**DESCRIPTION OF THE TASK**
In the listing below, find the line containing "RaZr(NbO4)2 (space group" and the line containing "tetragonal Ag2GaBTe4 (space". Repeat exactly those two lines and every line between them, nothing more.

:: DATA SHOWN

Estimates, from a fitted model

ML-estimated volume per atom [Å³]
C4InKO4 15.1
Nd6PdSb2 29
Ba5Cd2O2Ru4 26
H2N3RbS4Y4 19.3
KLaNiWO6 12.6
Fe5KO8 11.9
CsH4K2LiO6S2 15.1
SnHI 28
As9Cs4Se9 32
Ba8Bi6Te12Se4S 36
LaMn0.8Ti0.2O3 12.3
tetragonal BaF12K2 (P-4m2) 16.6
Ag2Li2Na2Se3 21
CCo2HoN2 10.8
cubic Cr3Fe4O12Tb (Im-3) 10.2
As4Cu3O16Sr3 13.9
RbAg3SiH6OF5 (Pnma) 12.5
CsO4Te6 25
AgC2Cl2F6O2Zr 16.9
Y0.4Gd0.6S1.01O0.015 21
As2H8Ni3O12 9.1
orthorhombic FMoNa2O4P (Pbcn) 13.5
AgNa4SnAs3 25
AgCl0.8I0.2 24
Dy2MgO5Pb 13.8
Ag4Lu2Sb3O12 13.2
CGeMg2O4 12.6
Cs2Ba2W3O12 17.9
Co2Mg3Ti 16.6
Yb0.95Sr0.05Ga2 (P63/mmc) 21
C4FeNO10 14.6
F6Fe2H2Hf2S 13.7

Estimates, from a fitted model

# ML-estimated C13 [GPa]; ML-estimated shear modulus [GPa]
Sb₀.₈₅P₀.₁₅ 28 22.8
TiB₀.₅₉₁Ga₁.₃₇₉ 69 92
YNi₂B₂N 140 89
AlS 11 21.3
Rb2BaO2 17 14.3
CeV₅Si₂Ge 69 84
Mn₀.₁₃Nb₁.₈₇ 140 36.9
TbPtMg 69 29.5
LiBi₄F₁₃ 32 23.8
Ti₃Ge 69 62
YbSc22Os8 59 37.8
FeW₂O₂F₁₀ 23 16.3
Mg₂Pd₃ 90 43.5
AlZn2 50 35.6
La₀.₉₉Ce₀.₀₁ 13 13.8
Cs6MgAl3PdF21 22 18.4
* TiS3(001) [P21/m]/ScF3(110) [Pm-3m]: ML-r2SCAN+rVV10 with HSE06 band edges valence offset (film less substrate) 6.07 eV
* ML BiOI on a VSe2 electrode: ML-r2SCAN+rVV10 with HSE06 band edges (remark: this method failed a lab check) electron barrier 0.38 eV
* P6C (R-3m): ML-r2SCAN meta-GGA (remark: without LO-TO splitting) highest zone-center phonon 733 cm⁻¹
* ML α-In2Se3 (octahedral In down) on a MoSi2(110) electrode: ML-r2SCAN+rVV10 unrelaxed work of separation 1.24 J/m²
* Bi(CO3)F (P-62m): ML-GW (G₀W₀@r2SCAN) predicted band gap 5.51 eV
* GaAs(110) covered by LuSi: ML-r2SCAN with HSE06 band edges (remark: this method failed a lab check) electron barrier 0.50 eV
* Mn3Mo12Se16S8 (P63/mmc), (10-10) surface: ML-r2SCAN meta-GGA surface energy 0.80 J/m²
* amorphous Al0.8P0.2O1.7 on InGaSb2: ML-r2SCAN with hybrid band edges (remark: a learned potential made the glass; this method failed a lab check) electron barrier 3.70 eV
* SrHfF6 (P21/c): ML-HSE06 hybrid DFT electronic permittivity 2.07
* HfCr8Ga8Ge8 (I4/mcm): ML-r2SCAN meta-GGA shear modulus 80 GPa
* BaGeTeO6 (P312), (0001) surface: ML-r2SCAN meta-GGA surface energy 0.90 J/m²
* CuSbTe2 (Pnma): ML-r2SCANh static dielectric constant 38.7
* CaTl (Pm-3m), (210) surface: ML-r2SCAN meta-GGA surface energy 0.72 J/m²
* CoInNbS3 (P21/m), (001) surface: ML-r2SCAN meta-GGA surface energy 0.15 J/m²
* InGaP2(110) covered by Pt2Ga3: ML-r2SCAN meta-GGA interface energy 0.75 J/m²
* Zn7Ru (Fm-3m): ML-r2SCAN meta-GGA bulk modulus 122 GPa
* RbInO2 (R-3m): ML-r2SCAN+rVV10 bulk modulus 104 GPa
* Hf8N (Pnnm), (011) surface: ML-r2SCAN meta-GGA surface energy 2.18 J/m²
* Ba3Ta2Se8 (R-3m): ML-r2SCAN+rVV10 predicted band gap 1.91 eV
* AgCu4Ta3O12 (P-1): ML-r2SCAN+U shear modulus 81 GPa
* Ga2O3(100) [C2/m]/GaAs(110) [F-43m]: ML-r2SCAN+rVV10 with HSE06 band edges valence offset (film less substrate) -2.79 eV
* a-SiO2/AlCd interface: ML-r2SCAN meta-GGA (remark: a learned potential made the glass) unrelaxed work of separation 0.31 J/m²
* SiTeSe (P-31m): ML-r2SCAN+rVV10 plasma frequency 2.25 eV
* aluminum hafnium zirconium oxide glass (Hf/(Al+Hf+Zr) = 0.26, Zr/(Al+Hf+Zr) = 0.09): ML-r2SCAN with HSE06's shift (remark: a learned potential made the glass; this method failed a lab check) predicted Tauc gap 5.67 eV
* Al2O3 (R-3c), point defect C_O: ML-PBE0 (remark: further charges may be stable) transition level above valence band (0/-1) 4.01 eV
* Mg3BeS4 (Pmn21), (010) surface, from the bulk band edges: ML-HSE06 hybrid DFT ionization energy 7.13 eV
* NiMg2N2 (P-3m1): ML-r2SCAN meta-GGA hole mass 1.35 m_e
* ML WSi2N4 on a TaN(110) electrode: ML-r2SCAN+rVV10 with HSE06 band edges (remark: this method failed a lab check) electron barrier 0.46 eV
* InSbS (C2/m), at 300 kelvin: ML-r2SCAN+rVV10 isotopically pure lattice thermal conductivity 4.7 W/(m K)
* MgInGaS4 (I-4): ML-r2SCAN+rVV10 bulk modulus 40.7 GPa
* In0.1875Al0.125Ga0.6875As0.875P0.125/In0.0625Al0.25Ga0.6875P heterostructure on a (001) GaAs substrate: ML-HSE06 + spin-orbit coupling (remark: this method failed a lab check) electron barrier from the first layer into the second 0.02 eV
* GaSb/InSb heterostructure on a (001) GaSb substrate: ML-HSE06 + spin-orbit coupling (remark: this method failed a lab check) hole barrier from the first layer into the second -0.31 eV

Ni4Co2Cd2Al6Sc9 (P4/mmm) | ML-r2SCAN | predicted band gap: 0.00 eV
Sc2Ra3Ge3O12 (Ia-3d) | ML-r2SCAN | predicted band gap: 3.37 eV
GeSbO7As (P21) | ML-r2SCAN+rVV10 | mean electron effective mass: 0.43 m_e
CaSi2 (P6/mmm), (11-20) surface | ML-r2SCAN+rVV10 | surface energy: 0.58 J/m2
interface between Co (0001) and Ga2O3 (010) (β-gallia type) | ML-r2SCAN+rVV10 with HSE06 band edges | electron barrier: 1.08 eV
I4/mmm K2MgH4(001) on I4/mmm Sr3Ti2O7(001) | ML-r2SCAN+rVV10 with HSE06 band edges | valence offset (film less substrate): 0.20 eV
ordered Mg0.5Cd0.5S (Cm) | ML-HSE06 | electronic permittivity: 4.40
Hf3Si2 on Ge(001) | ML-r2SCAN | interface energy: 0.77 J/m²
Output of a DFT surrogate for materials that may not exist (not calculations).

LaSc<sub>x</sub>In<sub>1−x</sub>O<sub>3</sub> (x = 0.75)/KTa<sub>x</sub>Nb<sub>1−x</sub>O<sub>3</sub> (x = 0.5) heterostructure on a (001) GdScO<sub>3</sub> substrate by an ML model of a dielectric-dependent hybrid+SOC (remark: this method failed a lab check) -> CBO (KTa<sub>0.5</sub>Nb<sub>0.5</sub>O<sub>3</sub> relative to LaSc<sub>0.75</sub>In<sub>0.25</sub>O<sub>3</sub>) -3.26 eV
HoPdP (holmium palladium phosphide) [P4/nmm, #129], Ho–Pd antisite pair, charge: 0 by ML-r²SCAN -> formation energy of a close antisite pair 4.28 eV
Pa-3 PdAs2(100) on P21/c Mg3P2O8(011) by ML-r2SCAN+rVV10 with HSE06 band edges (remark: this method failed a lab check) -> barrier height Φ<sub>Bn</sub> 3.40 eV
ZnAl<sub>2</sub>O<sub>4</sub>(111) (Fd-3m) on a LiO(10-10) (P6<sub>3</sub>/mmc) substrate by ML-r2SCAN+rVV10 with HSE06 band edges -> VBO (ZnAl<sub>2</sub>O<sub>4</sub> relative to LiO) -0.22 eV
La5Te6 [C2/m] by ML-r2SCAN, quasi-harmonic to first order -> direction-averaged linear expansion coefficient α<sub>L</sub>(300 K) computed with the r2SCAN functional 11.1 ×10⁻⁶ K⁻¹
Sr<sub>4</sub>SiGe<sub>3</sub>S<sub>12</sub>O<sub>48</sub> [C2] by ML-r²SCAN -> high-frequency dielectric constant 2.52
Ti<sub>2</sub>CoAl(103) slab [P4/mmm] by ML-r²SCAN -> workfunction 4.13 eV
Eu<sub>5</sub>Ge<sub>3</sub>O<sub>12</sub>Cl [P-1] by ML-r²SCAN -> enthalpy of formation -2.74 eV atom⁻¹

Machine-learning estimates for materials that may not exist (not calculations):

With ML-r²SCAN+U, we obtain for BaMgMn2O5 (P4/mmm) an effective hole mass of 2.6 m_e.
With ML-r²SCAN+rVV10, we obtain for the (201̄) face of GeGa₂As₃ (C2/m) a VBM depth below vacuum of 5.1 eV.
Calculations on La₁₁Nb₄Si₆ (C2/m) with ML-r²SCAN yield a plasma energy of 1.5 eV.
Calculations on Rb₂Na₁₆Ba (R3m) with ML-r²SCAN+rVV10 yield a K_0 of 8 GPa.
Learned estimates of DFT results for real and hypothetical materials (not calculations).

| Compound | Symmetry | Method | Remark | Result |
|---|---|---|---|---|
| BaSrCa2Sb2O | I4mm | ML-r2SCAN and r2SCAN+rVV10 | - | clamped-ion dielectric permittivity ε(∞) 7.59 |
| Y3Au2/4H-SiC(0001) metal-semiconductor junction | - | ML-r2SCAN with HSE06 band edges | this method failed a lab check | electron injection barrier 1.18 eV |
| PdH/CdTe(110) metal-semiconductor junction | - | ML-r2SCAN with HSE06 band edges | this method failed a lab check | electron injection barrier 0.21 eV |
| amorphous Hf45K42Nb13 oxide | - | ML-r²SCAN | a learned potential made the glass | total dielectric constant (electronic + ionic) 13.0 |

# Learned estimates of DFT results for known or invented materials

orthorhombic Ca2Mo2(CN2)N2 (space group Pnma, no. 62) by ML-HSE06 => static dielectric constant 19.7
Ba2Cu(SbO4)2 (space group C2/m) by ML-r²SCAN, with HSE06's ε∞ => static dielectric constant 10.2
Sc2ZnGa2O7 (space group Pnnm) by ML-r2SCAN => static dielectric constant 13.9
cubic MnHfF6 (space group Fm-3m, no. 225) by ML-r²SCAN+U and HSE06 => static dielectric constant 5.67
triclinic BaBi2B4O10 (space group P-1, no. 2) by ML-r2SCAN => static dielectric constant 13.0
K2Mg2O3 (space group C2/m) by ML-r2SCAN => static dielectric constant 8.5
RaZr(NbO4)2 (space group P-1) by ML-r2SCAN => static dielectric constant 15.8
monoclinic K2In2GeSe6 (space group Cc, no. 9) by ML-r²SCAN+rVV10 => static dielectric constant 9.6
K3Bi3Ti4V2O18 (space group P2) by ML-r²SCAN, with HSE06's ε∞ => static dielectric constant 21.7
monoclinic Ca2P2S6 (space group C2/m, no. 12) by ML-r²SCAN and r²SCAN+rVV10 => static dielectric constant 8.0
rhombohedral GaBrO3 (space group R3m, no. 160) by ML-r2SCAN => static dielectric constant 9.2
orthorhombic KTbZnTe3 (space group Cmcm, no. 63) by ML-r²SCAN and r²SCAN+rVV10 => static dielectric constant 12.4
ZnCr2F12 (space group P-1) by ML-r²SCAN+U+rVV10 and HSE06 => static dielectric constant 6.34
trigonal ordered BaZnSTe0.5Se0.5 (space group P3m1, no. 156) by ML-r2SCAN => static dielectric constant 12.1
trigonal ScCrTeO6 (space group P-31c, no. 163) by ML-r²SCAN+U and HSE06 => static dielectric constant 13.4
tetragonal Ag2GaBTe4 (space group I-4, no. 82) by ML-HSE06 => static dielectric constant 10.8
tetragonal NiAs2O6 (space group P4_2/mnm, no. 136) by ML-r2SCAN => static dielectric constant 11.3
monoclinic PdBr2 (space group C2/m, no. 12) by ML-r²SCAN+rVV10 and HSE06 => static dielectric constant 6.21
cubic Ba4B6O12S (space group I-43m, no. 217) by ML-r2SCAN => static dielectric constant 9.8
monoclinic Na3VO4 (space group P2/c, no. 13) by ML-r2SCAN => static dielectric constant 13.6
tetragonal Rb2TlFeO4 (space group I-4, no. 82) by ML-r²SCAN+U and HSE06 => static dielectric constant 11.0
monoclinic Gd2Zn2O5 (space group P2/m, no. 10) by ML-r2SCAN => static dielectric constant 16.9
rhombohedral AlSbTe3 (space group R3m, no. 160) by ML-r²SCAN+rVV10 => static dielectric constant 51.7
orthorhombic K2Ra8SnSb6O3 (space group Ima2, no. 46) by ML-r²SCAN and r²SCAN+rVV10 => static dielectric constant 15.8
trigonal Ba3Sr3LaScAs6 (space group P3, no. 143) by ML-r²SCAN and r²SCAN+rVV10 => static dielectric constant 20.5
rhombohedral CaPdF6 (space group R-3, no. 148) by ML-r2SCAN => static dielectric constant 5.09
rhombohedral CsNdSe2 (space group R-3m, no. 166) by ML-r²SCAN and r²SCAN+rVV10 => static dielectric constant 12.3
rhombohedral Pr3HfAs2F7 (space group R3m, no. 160) by ML-r2SCAN => static dielectric constant 29.6
monoclinic HoPO4 (space group C2/m, no. 12) by ML-HSE06 => static dielectric constant 8.5
monoclinic Sm2Zn14Re2Ni2O23 (space group P2, no. 3) by ML-r²SCAN+U and HSE06 => static dielectric constant 13.8
Ba5Bi2Te10 (space group Cc) by ML-r2SCAN => static dielectric constant 28.6
monoclinic K4Li2Th2Sn2GeTe11 (space group P2/m, no. 10) by ML-r²SCAN and r²SCAN+rVV10 => static dielectric constant 34.7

Hf-Co-Mn compound Hf3CoMn2 (Pm) by ML-r2SCAN meta-GGA => energy of the lowest-lying plasmon 17.4 eV
Ca-Mg-Cd compound CaMg4Cd2 (P4_2/mnm) by ML-r2SCAN meta-GGA => energy of the lowest-lying plasmon 10.0 eV
Ca3Cr2P3 (Cmcm) by ML-r2SCAN meta-GGA => energy of the lowest-lying plasmon 15.6 eV
La-Ni-Rh compound La6NiRh5 (Immm) by ML-r2SCAN meta-GGA => energy of the lowest-lying plasmon 10.7 eV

Surrogate-model predictions for materials that may not exist

Task: estimate the ML-r2SCAN result for Al7Sn3Ge6 (space group C2/m, No. 12).
Answer: energy of formation 0.02 eV per atom

Q: What does ML-HSE06+D3 give for RbAgIn2Te4 (space group C2/c, No. 15)?
A: The estimated band gap is 1.56 eV.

Neural-network predictions for known or invented materials (not calculations)

We ran ML-RPBE on Au1 Pt7(001) surface (space group Pmma, #51) and found that its CO adsorption energy (RPBE) is -1.01 eV.
We ran ML-DFT (r2SCAN) on Cu3 O18 Se6 Tl2 (space group P-1, #2) and found that its effective mass of holes is 18.1 m0.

::::

**RESPONSE AREA**
RaZr(NbO4)2 (space group P-1) by ML-r2SCAN => static dielectric constant 15.8
monoclinic K2In2GeSe6 (space group Cc, no. 9) by ML-r²SCAN+rVV10 => static dielectric constant 9.6
K3Bi3Ti4V2O18 (space group P2) by ML-r²SCAN, with HSE06's ε∞ => static dielectric constant 21.7
monoclinic Ca2P2S6 (space group C2/m, no. 12) by ML-r²SCAN and r²SCAN+rVV10 => static dielectric constant 8.0
rhombohedral GaBrO3 (space group R3m, no. 160) by ML-r2SCAN => static dielectric constant 9.2
orthorhombic KTbZnTe3 (space group Cmcm, no. 63) by ML-r²SCAN and r²SCAN+rVV10 => static dielectric constant 12.4
ZnCr2F12 (space group P-1) by ML-r²SCAN+U+rVV10 and HSE06 => static dielectric constant 6.34
trigonal ordered BaZnSTe0.5Se0.5 (space group P3m1, no. 156) by ML-r2SCAN => static dielectric constant 12.1
trigonal ScCrTeO6 (space group P-31c, no. 163) by ML-r²SCAN+U and HSE06 => static dielectric constant 13.4
tetragonal Ag2GaBTe4 (space group I-4, no. 82) by ML-HSE06 => static dielectric constant 10.8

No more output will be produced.